(Exercise goal): Extract each line from the entries below that has the string "work" in it.

::: Data under study :::

Within ML-r²SCAN, NpCuTaTe in No. 129 is found to have an imaginary part of the relative permittivity at 633 nm of 16.3. Within ML-r2SCAN+U, Ba$_{6}$LiIn(BO$_{3}$)$_{6}$ in No. 2 is found to have a centroid of the phonon DOS of 446 cm-1. Within ML-r2SCAN+U, BaCr2FeSi2Ni6O18 in P2/m is found to have a transverse contraction ratio of 0.282. Within ML-r2SCAN+rVV10 with HSE06 band edges, a hexagonal MoS$_{2}$(0001)/BaS(100) junction is found to have a conduction band offset of MoS$_{2}$ with respect to BaS of -1.87 eV. Y$_{4}$Si$_{5}$Ge$_{5}$As$_{4}$ in No. 8 was studied in ML-r²SCAN (remark: probably metallic, and in good metals electrons carry most of the heat), where its theoretical minimum κ$_{L}$ equals 0.818 W/m·K. A neutral Mn vacancy in YTa2Mn6Ge7 in Cmmm (Mn-rich) was studied in ML-r²SCAN, where its defect formation energy (no ionic relaxation) equals 1.19 eV. Within ML-HSE, Ba$_{3}$FeO$_{6}$ in No. 14 is found to have an optical index n of 2.34. non-crystalline Ge$_{0.34}$S$_{0.33}$Se$_{0.17}$As$_{0.16}$ was studied in ML-r2SCAN+rVV10 (remark: a learned potential made the glass), where its mean coordination number equals 2.8. Nb$_{3}$Mg in No. 123 was studied in ML-r²SCAN, where its elastic modulus c$_{12}$ equals 97 GPa. Within ML-r²SCAN, SrCuP$_{2}$O$_{7}$ in No. 14 is found to have a d ln M/d ln V of 0.03. Co$_{4}$C in No. 65 was studied in ML-r²SCAN, where its cohesive energy (E$_{coh}$) equals 5.07 eV/atom. BaAl$_{2}$S$_{4}$ in No. 14 was studied in ML-r²SCAN, where its conduction-band density-of-states effective mass equals 1.26 m0. Within ML-r²SCAN, Sc$_{4}$Al$_{3}$RuO$_{5}$ in No. 1 is found to have an elastic modulus c$_{11}$ of 247 GPa. Within ML-r²SCAN, Sr$_{3}$Nb$_{6}$Ge$_{4}$O$_{26}$(10-10) surface in No. 189 is found to have an estimated surface bandgap E$_{g}$ of 1.92 eV. SrAgScTe$_{3}$ in No. 11 (temperature: 300 K) was studied in ML-r²SCAN, where its % of heat-carrying phonon scattering from 4ph processes equals 10.4. Within ML-r2SCAN + SOC, Cs$_{9}$Ag$_{9}$Hg$_{2}$P$_{10}$ in No. 166 is found to have a r²SCAN bandgap including SOC of 1.19 eV. K$_{2}$TiHf$_{3}$O$_{9}$ in No. 176 was studied in ML-r²SCAN, where its effective hole mass for density of states calculations equals 8.2 m0. Nb3V2Mo in Imma was studied in ML-r²SCAN, where its ρλ product along the least favorable axis equals 14.5 ×10⁻¹⁶ Ω m². LiZrNiIn in No. 216 was studied in ML-r2SCAN + SOC, where its conduction-band spin-splitting constant α equals 0.0970 eV Å. Ba4N2Se in Cmcm was studied in ML-r²SCAN, where its effective longitudinal optical phonon frequency equals 31.1 meV. Within ML-r²SCAN, Mg$_{6}$NiAu$_{5}$ in No. 65 is found to have a total DOS at the Fermi energy calculated with SOC of 0.315 per eV per atom. Within ML-r²SCAN, Mg4RhCu in P4/mmm is found to have an imaginary part of the relative permittivity at 633 nm of 16.4. a VRh contact to AlP(001) was studied in ML-r2SCAN with HSE06 band edges (remark: this method failed a lab check), where its p-SBH equals 1.52 eV. CaLa2Si2 in P4/mbm was studied in ML-r²SCAN, where its reflectivity (450 nm) equals 47.2 %.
Crystal & Space group & Theory & Plasma energy [eV] \\
\hline
ZrDy2N3 & P-3m1, No. 164 & ML-DFT (r2SCAN) & 4.83 \\
BaIrZr2 & P2_1/m, No. 11 & ML-DFT (r2SCAN) & 2.55 \\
Properties predicted by machine learning for possibly hypothetical materials (not first-principles results)

compound & symmetry & case & method & result \\
\hline
Pd$_{8}$SnAs$_{2}$ & #12 & - & ML-r²SCAN & spectral reflectance R(λ) at 450 nm 49.8 % \\
CaCrF$_{4}$ & #14 & for T = 300 K & ML-r²SCAN+U & c-axis lattice thermal conductivity 2.62 W/mK \\
La$_{2}$RhGa$_{3}$ & #191 & - & ML-r²SCAN+rVV10 & DOS at the Fermi level 0.66 per eV per atom \\
Ca$_{4}$Ag$_{5}$Cu & #123 & - & ML-r²SCAN & longitudinal sound velocity 3.57 km/s \\
BiGaSe & #62 & - & ML-HSE06 & estimated direct gap E$_{g}$,dir with spin-orbit coupling included 0.77 eV \\
Sr2Pd3CuSn4 & P-4m2 & - & ML-r²SCAN & spectral reflectance R(λ) at 650 nm 70.2 % \\
Zn$_{2}$Y$_{2}$S$_{5}$ & #62 & - & ML-r²SCAN+rVV10 & Young's modulus E 84 GPa \\
Sc6SiAs2 & P-62m & - & ML-r²SCAN & ratio of absorption cross-section to particle volume for a small sphere suspended in water at wavelengths of 700 to 1350 nm 5.33 μm²/μm³ \\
Compound; Space group; Case; Theory; Remark; Result
(100)-oriented HoTl3 surface; Pm-3m; -; ML-r²SCAN; -; work function 3.78 eV
(211)-oriented AgAsLiRbS4 surface; I-42m; -; an ML model of the study of adsorption in HSE06 (starting from r²SCAN's structures); -; E_ads(H) from HSE06 0.26 eV
C34H31NO2; P1; -; ML-r²SCAN+rVV10; -; predicted bandgap energy 2.94 eV
(010)-oriented Bi2NiY surface; Cmcm; -; ML-r²SCAN; -; work function 4.12 eV
β-Ga2O3/β-AlIn0.25Ga0.75O3 on β-Al0.25In0.25Ga1.5O3(001); -; -; an ML model of a dielectric-dependent hybrid with spin–orbit coupling; this method failed a lab check; valence-band offset (β-Ga2O3 minus β-AlIn0.25Ga0.75O3) 0.16 eV
ZrAl3(001)/HfSiO4(110); -; -; ML-r²SCAN+rVV10; this method failed a lab check; work of separation 1.17 J/m2
(010)-oriented I6In3KNa2 surface; C2/m; -; ML-r²SCAN+rVV10; -; ionization potential 5.11 eV
BrCeH; R-3m; -; ML-r²SCAN+rVV10; -; bulk modulus K 30.1 GPa
(0001)-oriented Ba3InO9Ru2 surface; P63/mmc; from the bulk band edges; ML-r²SCAN; -; ionization potential 4.46 eV
ordered Sc0.125Ga0.875N; Cm; Yb_Sc defect; ML-r²SCAN with HSE06 band edges; further charges may be stable; (+/0) level relative to the valence band maximum 0.29 eV
CuPt2Rh; Cmmm; -; ML-r²SCAN; -; intraband plasma frequency 7.19 eV
amorphous Te52Zr48 oxide; -; -; ML-r²SCAN+rVV10; a learned potential made the glass; ρ 5.29 g/cc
Estimates, from a fitted model

# ML-estimated dielectric constant; ML-estimated volume per atom [Å³ per atom]; ML-estimated bandgap [eV]
strontium tantalum niobium oxide (Sr5Ta1.8Nb2.2O15), 36, 13.4, 4.05
Mg0.6SiNi1.4O4, 7.5, 9.8, 4.60
BaZr(AsO4)2, 13, 15.6, 4.77
Ba2Mn0.016ScNbRu0.004O6.06, 41, 13.9, 3.28
Ca2CuO2I2, 9, 22, 1.90
Ca0.3F2Sr0.7, 7.2, 15.3, 10.74
calcium fluoride (Ca0.06F0.94), 3.2, 15.6, 4.97
CuWSe4, 13, 22, 0.89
{"formula": "trigonal Y3O2Ga4Ge2", "sg": "P-3m1, trigonal", "case": "(0001) facet", "xc": "ML-RPBE", "DFT-RPBE adsorption energy E_ads of O [eV]": -0.3}
{"formula": "ScHfCr3As5", "sg": "R3m", "xc": "ML-r²SCAN", "ω_p [eV]": 2.2}
{"formula": "a-Al–Sr–O–N (33.1 at.% Al, 12.9 at.% Sr, 37.3 at.% O and 16.8 at.% N)", "xc": "ML-r²SCAN+rVV10", "remark": "a learned potential made the glass", "energy of formation from the elements [eV atom⁻¹]": -2.6}
{"formula": "Nb3Ga/BeTe(001)", "xc": "ML-r²SCAN", "areal energy density of the interface [J m⁻²]": 0.8}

- CeO(IO$_3$) (No. 29), O self-interstitial (O$_{i}$): ML-DD-RSH-CAM (remark: further charges may be stable) E(+/0) - E$_{VBM}$ 1.7 eV
- Cu11Al9 (P2/m): ML-PBEsol+SOC intrinsic resistivity at 300 K 9 uOhm cm
- Lu$_5$Si$_3$/Si (001) Schottky contact, with F segregation: ML-r2SCAN with HSE06 band edges (remark: this method failed a lab check) φ$_{Bn}$ 0.1 eV
- Ca$_2$ZnBi$_8$As$_6$O$_{30}$ (No. 2): ML-DFT-HSE06 high-frequency dielectric constant 4.3
- Ta2VO6 (C2/m): ML-r2SCAN and PBEsol+U high-frequency dielectric constant 4.9
- AgNbO3/K0.5Na0.5TaO3 on PbHf0.25Sn0.75O3(001): an ML model of a dielectric-dependent hybrid+SOC (remark: this method failed a lab check) valence-band edge of AgNbO$_3$ above that of K$_{0.5}$Na$_{0.5}$TaO$_3$ 0.7 eV
- Lu$_2$MgCdSe$_2$S$_4$ (No. 14): ML-r2SCAN+rVV10 hole effective mass 0.8 mₑ
- Er$_3$Rb$_3$Sb$_4$ (No. 220): ML-DFT-r2SCAN average electron effective mass 0.8 mₑ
{"formula": "MgS₁₋ₓSeₓ (x = 0.0625)/InₓGa₁₋ₓP (x = 0.5) interface grown on Zn₀.₁₈₇₅Cd₀.₈₁₂₅Se(001)", "xc": "ML-HSE06 + SOC", "remark": "this method failed a lab check", "ΔE_v (MgS₀.₉₃₇₅Se₀.₀₆₂₅ relative to In₀.₅Ga₀.₅P) [eV]": -1.74}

Compound, Symmetry, Method, Result
YIn6, "P4/nbm, #125", ML-r2SCAN, α_s (opaque sample) 29.3 %
cesium perbromate (CsBrO4), "I41/amd, #141", ML-r2SCAN, Debye sound velocity v_D 1.52 km/s
KLi2Sb, "Fm-3m, #225", ML-r2SCAN, transverse sound velocity 2.40 km/s
BaSr(O2)2, "Cmc21, #36", ML-r2SCAN+rVV10 shifted to the HSE06 gap, 589 nm birefringence 0.124
LaCuO2, "Immm, #71", ML-r2SCAN with spin–orbit coupling, hole-band spin splitting 0.00 meV
BaPbMnSe3, "P-1, #2", ML-r2SCAN+rVV10 and HSE06, refractive index anisotropy (Δn) 0.181
La2H2IBr3, "P3m1, #156", ML-r2SCAN shifted to the HSE06 gap with spin–orbit coupling, lowest photon energy with direct absorption coefficient α_dir ≥ 1 μm⁻¹ 4.20 eV
BiCr6S8, "R-3, #148", ML-r2SCAN, optical reflectivity R at 550 nm 38.0 %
Approximate values from a learned model.

1. tetragonal Hf2IrAu3(001) (#99): ML-RPBE Ead of H using RPBE -0.1 eV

Estimates, from a fitted model

For each compound: ML-estimated energy gap [eV]; ML-estimated volume per atom [Å³]; ML-estimated thermal conductivity κ [W m⁻¹ K⁻¹]; ML-estimated linear thermal expansion coefficient [10⁻⁶/K]; ML-estimated heat of formation [eV/atom]
Sr0.6Ca0.4Zn3Si4O12, 5.77, 11.86, 2.27, 7.9, -2.83
Nd8Sb2S15, 2.08, 23.4, 0.84, 14.0, -1.94
Te0.92O0.08, 0.50, 32.1, 1.12, 25.3, -0.10
CsTi3Si2As3.24P2.76O25, 3.37, 13.67, 2.48, 6.8, -2.47
La0.97Dy0.03O2, 4.46, 15.31, 3.79, 12.8, -3.31
Cd8 F1 Fe5 O15, 2.36, 12.10, 3.76, 10.2, -1.52
Te0.2S0.8, 2.00, 25.9, 1.54, 26.4, -0.01
GaAs0.57Sb0.43, 0.78, 25.0, 12.2, 6.4, -0.31
MgSnAs2, 1.11, 27.1, 5.6, 4.8, -0.37
Br2 H5 N1, 4.77, 13.89, 1.23, 34.4, -0.55
Rb3VMo3H4O15, 3.18, 14.89, 1.10, 27.6, -1.92
V2Fe3Pb3Cl3O11, 1.82, 15.80, 1.69, 10.3, -1.75
Cd3 Se1 Te2 (space group Immm, no. 71), 1.36, 29.8, 1.35, 8.8, -0.55
NaFe(SO3)2, 3.30, 12.80, 2.19, 16.4, -1.65
Br1 I1 N2 Sr4, 2.36, 25.7, 1.61, 17.5, -1.45
Fe2 H1 N3 Sr2 (space group C2/c, no. 15), 0.87, 14.43, 5.1, 13.2, -0.68
I9 K2 Pt1 Tb1, 1.56, 40.9, 0.418, 35.0, -1.09
S0.42Bi2Se2.58, 0.37, 28.0, 0.91, 15.4, -0.30
Zn0.25Mg0.75Ga2O4, 5.09, 10.28, 8.7, 7.6, -2.45
Yb3Si2IO8, 3.74, 13.83, 3.57, 8.1, -3.31
Ba1 P1 Se4 Tl1, 2.21, 30.1, 0.58, 18.8, -0.93
Cs2DyCu3S4, 2.20, 23.4, 0.75, 19.3, -1.22
Dy1 O2 Tl1 (space group Fm-3m, no. 225), 2.58, 16.99, 1.76, 13.0, -2.60
Mg1 O7 Pr3 Sm1, 4.67, 13.95, 1.78, 11.0, -3.61
Cu1 S2 Ti1, 0.79, 16.73, 1.38, 13.4, -1.11
GeBi3SbS7, 1.16, 24.4, 0.66, 13.6, -0.34
Ba1 Hf1 O8 V2, 3.00, 15.88, 2.85, 5.1, -2.98
NaBr0.1Cl0.9, 7.91, 23.0, 3.39, 40.5, -2.10
Xe0.85As0.15, 3.80, 50.5, 1.13, 41.4, -0.10
Bi0.97V0.03CoO3, 1.80, 12.98, 2.89, 8.7, -1.29
Sr2Ni0.31Zn0.69TeO6, 3.96, 12.59, 1.90, 11.8, -2.30
Hf1 P2 S7, 2.42, 24.8, 2.05, 14.6, -0.75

:::

(Response below):
(100)-oriented HoTl3 surface; Pm-3m; -; ML-r²SCAN; -; work function 3.78 eV
(010)-oriented Bi2NiY surface; Cmcm; -; ML-r²SCAN; -; work function 4.12 eV
ZrAl3(001)/HfSiO4(110); -; -; ML-r²SCAN+rVV10; this method failed a lab check; work of separation 1.17 J/m2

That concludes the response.